Return, exactly and in full, the lines of the records below starting at the one with "Li 3.701 1.055 -8.159" and ending at the one with "Li 1.12 6.177 -3.618", and no other lines.

Stored data:

=== Begin Enclosure ===

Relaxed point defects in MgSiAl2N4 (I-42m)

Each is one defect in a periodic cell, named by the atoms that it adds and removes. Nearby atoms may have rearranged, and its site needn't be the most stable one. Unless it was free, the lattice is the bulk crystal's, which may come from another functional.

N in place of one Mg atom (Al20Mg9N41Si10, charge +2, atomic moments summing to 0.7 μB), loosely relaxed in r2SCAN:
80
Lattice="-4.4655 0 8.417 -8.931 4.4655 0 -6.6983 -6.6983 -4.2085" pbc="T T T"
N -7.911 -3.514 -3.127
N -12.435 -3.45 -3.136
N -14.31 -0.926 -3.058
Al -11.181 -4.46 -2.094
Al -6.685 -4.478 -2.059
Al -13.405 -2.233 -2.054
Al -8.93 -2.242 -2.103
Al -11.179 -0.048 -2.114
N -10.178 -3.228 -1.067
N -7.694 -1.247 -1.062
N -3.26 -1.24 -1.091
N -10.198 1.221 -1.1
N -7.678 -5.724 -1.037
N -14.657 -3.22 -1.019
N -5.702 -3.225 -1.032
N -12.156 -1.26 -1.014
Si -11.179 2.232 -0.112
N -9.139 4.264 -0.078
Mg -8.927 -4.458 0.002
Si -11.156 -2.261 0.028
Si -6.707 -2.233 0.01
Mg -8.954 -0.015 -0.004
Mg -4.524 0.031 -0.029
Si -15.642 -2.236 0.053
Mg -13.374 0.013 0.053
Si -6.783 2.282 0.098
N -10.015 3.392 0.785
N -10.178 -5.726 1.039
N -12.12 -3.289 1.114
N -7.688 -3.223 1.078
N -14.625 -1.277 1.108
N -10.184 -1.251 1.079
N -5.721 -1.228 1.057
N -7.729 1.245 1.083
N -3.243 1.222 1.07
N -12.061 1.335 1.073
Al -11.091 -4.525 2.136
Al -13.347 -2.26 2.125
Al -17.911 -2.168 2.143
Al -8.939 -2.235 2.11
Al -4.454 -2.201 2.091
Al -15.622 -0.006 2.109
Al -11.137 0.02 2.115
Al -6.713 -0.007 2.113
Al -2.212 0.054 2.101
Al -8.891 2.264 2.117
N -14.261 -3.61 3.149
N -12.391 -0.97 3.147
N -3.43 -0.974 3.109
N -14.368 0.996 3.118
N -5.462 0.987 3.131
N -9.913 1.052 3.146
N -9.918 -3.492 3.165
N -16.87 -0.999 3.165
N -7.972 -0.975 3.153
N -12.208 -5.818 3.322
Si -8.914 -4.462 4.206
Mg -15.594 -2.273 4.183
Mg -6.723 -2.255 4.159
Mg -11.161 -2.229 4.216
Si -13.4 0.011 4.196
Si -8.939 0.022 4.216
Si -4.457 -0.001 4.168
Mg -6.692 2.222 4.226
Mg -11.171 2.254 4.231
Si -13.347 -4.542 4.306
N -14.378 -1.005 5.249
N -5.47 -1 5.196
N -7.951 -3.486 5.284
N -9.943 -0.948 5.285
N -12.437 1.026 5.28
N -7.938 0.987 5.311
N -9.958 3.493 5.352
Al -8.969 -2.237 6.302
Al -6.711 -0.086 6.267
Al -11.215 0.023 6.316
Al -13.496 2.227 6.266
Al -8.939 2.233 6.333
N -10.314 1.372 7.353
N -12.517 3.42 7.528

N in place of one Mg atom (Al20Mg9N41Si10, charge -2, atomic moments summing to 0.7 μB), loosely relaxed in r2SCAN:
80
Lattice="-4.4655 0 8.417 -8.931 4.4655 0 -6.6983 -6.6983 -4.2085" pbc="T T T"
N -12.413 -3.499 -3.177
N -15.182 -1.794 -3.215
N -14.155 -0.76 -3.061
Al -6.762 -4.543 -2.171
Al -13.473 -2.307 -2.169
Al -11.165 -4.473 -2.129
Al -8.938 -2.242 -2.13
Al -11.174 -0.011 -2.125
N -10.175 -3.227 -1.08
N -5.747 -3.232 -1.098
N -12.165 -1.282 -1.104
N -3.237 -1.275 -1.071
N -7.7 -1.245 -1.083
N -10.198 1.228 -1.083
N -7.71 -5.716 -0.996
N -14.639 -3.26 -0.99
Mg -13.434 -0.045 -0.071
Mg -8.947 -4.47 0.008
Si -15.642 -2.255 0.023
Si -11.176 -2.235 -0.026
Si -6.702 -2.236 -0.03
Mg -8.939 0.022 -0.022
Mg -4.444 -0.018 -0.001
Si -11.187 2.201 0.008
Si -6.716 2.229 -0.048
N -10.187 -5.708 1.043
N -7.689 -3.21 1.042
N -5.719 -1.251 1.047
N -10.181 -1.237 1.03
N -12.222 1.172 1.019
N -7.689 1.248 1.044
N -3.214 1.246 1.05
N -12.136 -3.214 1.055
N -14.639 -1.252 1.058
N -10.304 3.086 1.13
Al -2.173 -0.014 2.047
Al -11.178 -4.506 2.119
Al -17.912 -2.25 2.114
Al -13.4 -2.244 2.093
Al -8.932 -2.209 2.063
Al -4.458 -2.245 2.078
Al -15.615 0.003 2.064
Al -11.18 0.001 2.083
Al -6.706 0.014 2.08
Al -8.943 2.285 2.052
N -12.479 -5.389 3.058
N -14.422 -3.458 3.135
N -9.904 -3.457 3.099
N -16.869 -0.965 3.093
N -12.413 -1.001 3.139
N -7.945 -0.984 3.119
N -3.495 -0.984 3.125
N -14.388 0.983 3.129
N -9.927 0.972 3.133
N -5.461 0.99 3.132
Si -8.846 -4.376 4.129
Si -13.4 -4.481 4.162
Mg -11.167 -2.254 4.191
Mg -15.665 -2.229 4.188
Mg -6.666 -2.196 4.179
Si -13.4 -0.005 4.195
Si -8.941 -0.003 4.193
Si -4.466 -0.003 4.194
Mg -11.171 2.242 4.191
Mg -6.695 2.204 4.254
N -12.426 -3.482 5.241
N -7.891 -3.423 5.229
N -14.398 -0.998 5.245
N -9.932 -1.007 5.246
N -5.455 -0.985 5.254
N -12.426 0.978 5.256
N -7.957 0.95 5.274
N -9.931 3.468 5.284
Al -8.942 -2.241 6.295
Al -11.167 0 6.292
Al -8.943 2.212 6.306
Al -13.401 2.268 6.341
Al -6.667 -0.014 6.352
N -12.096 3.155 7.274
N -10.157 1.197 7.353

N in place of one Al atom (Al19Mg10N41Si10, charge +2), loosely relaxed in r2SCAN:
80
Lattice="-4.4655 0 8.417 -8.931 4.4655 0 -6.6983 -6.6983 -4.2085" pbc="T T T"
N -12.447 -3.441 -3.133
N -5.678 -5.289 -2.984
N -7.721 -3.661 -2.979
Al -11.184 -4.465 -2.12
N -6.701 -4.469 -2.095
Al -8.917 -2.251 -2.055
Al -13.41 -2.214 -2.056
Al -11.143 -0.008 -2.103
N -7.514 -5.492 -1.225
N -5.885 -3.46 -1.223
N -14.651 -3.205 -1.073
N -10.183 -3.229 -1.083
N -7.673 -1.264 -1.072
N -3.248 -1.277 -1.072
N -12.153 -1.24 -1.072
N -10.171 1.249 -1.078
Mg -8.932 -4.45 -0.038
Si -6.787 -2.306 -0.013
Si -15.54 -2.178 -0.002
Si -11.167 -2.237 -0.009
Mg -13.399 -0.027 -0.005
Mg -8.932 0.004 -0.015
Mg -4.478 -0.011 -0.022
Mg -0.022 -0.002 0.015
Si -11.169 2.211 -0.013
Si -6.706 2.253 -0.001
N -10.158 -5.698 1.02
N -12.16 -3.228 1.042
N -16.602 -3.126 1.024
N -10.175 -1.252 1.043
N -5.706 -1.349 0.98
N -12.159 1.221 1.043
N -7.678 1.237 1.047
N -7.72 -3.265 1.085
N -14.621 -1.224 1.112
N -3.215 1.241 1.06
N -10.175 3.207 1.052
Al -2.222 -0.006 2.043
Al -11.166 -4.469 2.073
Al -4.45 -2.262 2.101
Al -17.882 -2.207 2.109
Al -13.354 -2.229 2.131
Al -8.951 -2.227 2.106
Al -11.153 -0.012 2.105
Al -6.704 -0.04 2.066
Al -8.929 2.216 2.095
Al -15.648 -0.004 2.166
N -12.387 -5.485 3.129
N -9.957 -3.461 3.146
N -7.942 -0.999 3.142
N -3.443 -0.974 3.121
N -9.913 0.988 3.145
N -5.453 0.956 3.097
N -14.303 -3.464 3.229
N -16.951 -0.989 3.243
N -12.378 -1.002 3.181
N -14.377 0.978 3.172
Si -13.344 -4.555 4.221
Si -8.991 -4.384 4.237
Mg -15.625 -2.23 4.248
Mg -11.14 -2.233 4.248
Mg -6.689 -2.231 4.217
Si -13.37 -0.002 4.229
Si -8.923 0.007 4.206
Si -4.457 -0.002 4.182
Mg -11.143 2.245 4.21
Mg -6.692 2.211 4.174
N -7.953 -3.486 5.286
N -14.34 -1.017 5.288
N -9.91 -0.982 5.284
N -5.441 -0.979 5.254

=== End Enclosure ===
=== Begin Enclosure ===

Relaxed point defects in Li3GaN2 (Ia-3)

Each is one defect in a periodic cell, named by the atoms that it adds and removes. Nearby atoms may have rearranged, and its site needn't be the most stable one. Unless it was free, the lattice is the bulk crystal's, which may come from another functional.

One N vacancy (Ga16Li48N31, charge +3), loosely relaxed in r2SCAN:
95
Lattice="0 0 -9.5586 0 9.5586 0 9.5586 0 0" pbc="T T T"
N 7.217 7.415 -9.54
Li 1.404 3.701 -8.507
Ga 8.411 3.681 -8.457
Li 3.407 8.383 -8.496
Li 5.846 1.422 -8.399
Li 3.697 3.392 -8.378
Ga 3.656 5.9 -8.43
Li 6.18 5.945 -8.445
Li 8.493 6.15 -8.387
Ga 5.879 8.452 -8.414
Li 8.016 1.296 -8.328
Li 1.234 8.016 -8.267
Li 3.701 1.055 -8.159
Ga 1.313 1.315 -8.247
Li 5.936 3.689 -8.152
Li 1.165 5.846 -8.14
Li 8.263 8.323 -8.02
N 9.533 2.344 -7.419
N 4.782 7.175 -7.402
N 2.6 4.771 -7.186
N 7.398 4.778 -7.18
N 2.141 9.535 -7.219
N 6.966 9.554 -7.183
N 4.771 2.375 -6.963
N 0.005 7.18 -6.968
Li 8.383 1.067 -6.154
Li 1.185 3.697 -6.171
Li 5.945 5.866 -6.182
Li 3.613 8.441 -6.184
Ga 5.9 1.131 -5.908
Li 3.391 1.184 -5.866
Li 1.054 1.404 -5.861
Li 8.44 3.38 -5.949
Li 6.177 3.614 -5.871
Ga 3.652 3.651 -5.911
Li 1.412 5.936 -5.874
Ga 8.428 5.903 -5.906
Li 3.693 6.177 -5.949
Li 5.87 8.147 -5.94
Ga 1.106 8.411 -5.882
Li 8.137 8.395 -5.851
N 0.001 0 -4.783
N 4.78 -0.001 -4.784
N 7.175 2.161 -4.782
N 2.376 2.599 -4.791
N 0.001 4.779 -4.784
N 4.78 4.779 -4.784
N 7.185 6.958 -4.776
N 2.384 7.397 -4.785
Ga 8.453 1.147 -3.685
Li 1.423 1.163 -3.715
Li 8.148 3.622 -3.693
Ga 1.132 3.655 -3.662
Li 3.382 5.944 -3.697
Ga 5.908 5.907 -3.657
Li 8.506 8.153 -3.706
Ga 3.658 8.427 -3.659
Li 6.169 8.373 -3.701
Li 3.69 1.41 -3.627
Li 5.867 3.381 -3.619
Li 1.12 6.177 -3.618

=== End Enclosure ===

COMPLETED EXERCISE
Li 3.701 1.055 -8.159
Ga 1.313 1.315 -8.247
Li 5.936 3.689 -8.152
Li 1.165 5.846 -8.14
Li 8.263 8.323 -8.02
N 9.533 2.344 -7.419
N 4.782 7.175 -7.402
N 2.6 4.771 -7.186
N 7.398 4.778 -7.18
N 2.141 9.535 -7.219
N 6.966 9.554 -7.183
N 4.771 2.375 -6.963
N 0.005 7.18 -6.968
Li 8.383 1.067 -6.154
Li 1.185 3.697 -6.171
Li 5.945 5.866 -6.182
Li 3.613 8.441 -6.184
Ga 5.9 1.131 -5.908
Li 3.391 1.184 -5.866
Li 1.054 1.404 -5.861
Li 8.44 3.38 -5.949
Li 6.177 3.614 -5.871
Ga 3.652 3.651 -5.911
Li 1.412 5.936 -5.874
Ga 8.428 5.903 -5.906
Li 3.693 6.177 -5.949
Li 5.87 8.147 -5.94
Ga 1.106 8.411 -5.882
Li 8.137 8.395 -5.851
N 0.001 0 -4.783
N 4.78 -0.001 -4.784
N 7.175 2.161 -4.782
N 2.376 2.599 -4.791
N 0.001 4.779 -4.784
N 4.78 4.779 -4.784
N 7.185 6.958 -4.776
N 2.384 7.397 -4.785
Ga 8.453 1.147 -3.685
Li 1.423 1.163 -3.715
Li 8.148 3.622 -3.693
Ga 1.132 3.655 -3.662
Li 3.382 5.944 -3.697
Ga 5.908 5.907 -3.657
Li 8.506 8.153 -3.706
Ga 3.658 8.427 -3.659
Li 6.169 8.373 -3.701
Li 3.69 1.41 -3.627
Li 5.867 3.381 -3.619
Li 1.12 6.177 -3.618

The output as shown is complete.